> _Your objective_: Everything from the line containing "At the r2SCAN" through the final line of the listing below should be given again, word for word, and nothing else.

> _Extracted entries_:
Computed values

According to MS-PBEl, a sheet of TaWS4 (Pmmn) (1 layer) (remark: doubtful: it includes the strain energy of another functional's geometry) has a formation energy of -0.85 eV atom⁻¹.

According to PBEsol, CaSc4Pd5 (P4/mmm) has a formation energy of -0.86 eV atom⁻¹.

At the r2SCAN level, LaY2Sc2 (P4/mbm, no. 127) shows a formation energy of 0.08 eV atom⁻¹.

According to GAM, Ir2Co3 (I4/mmm, no. 139) (remark: doubtful: it includes the strain energy of another functional's geometry) has a formation energy of 0.07 eV atom⁻¹.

> _Worked solution_:
At the r2SCAN level, LaY2Sc2 (P4/mbm, no. 127) shows a formation energy of 0.08 eV atom⁻¹.

According to GAM, Ir2Co3 (I4/mmm, no. 139) (remark: doubtful: it includes the strain energy of another functional's geometry) has a formation energy of 0.07 eV atom⁻¹.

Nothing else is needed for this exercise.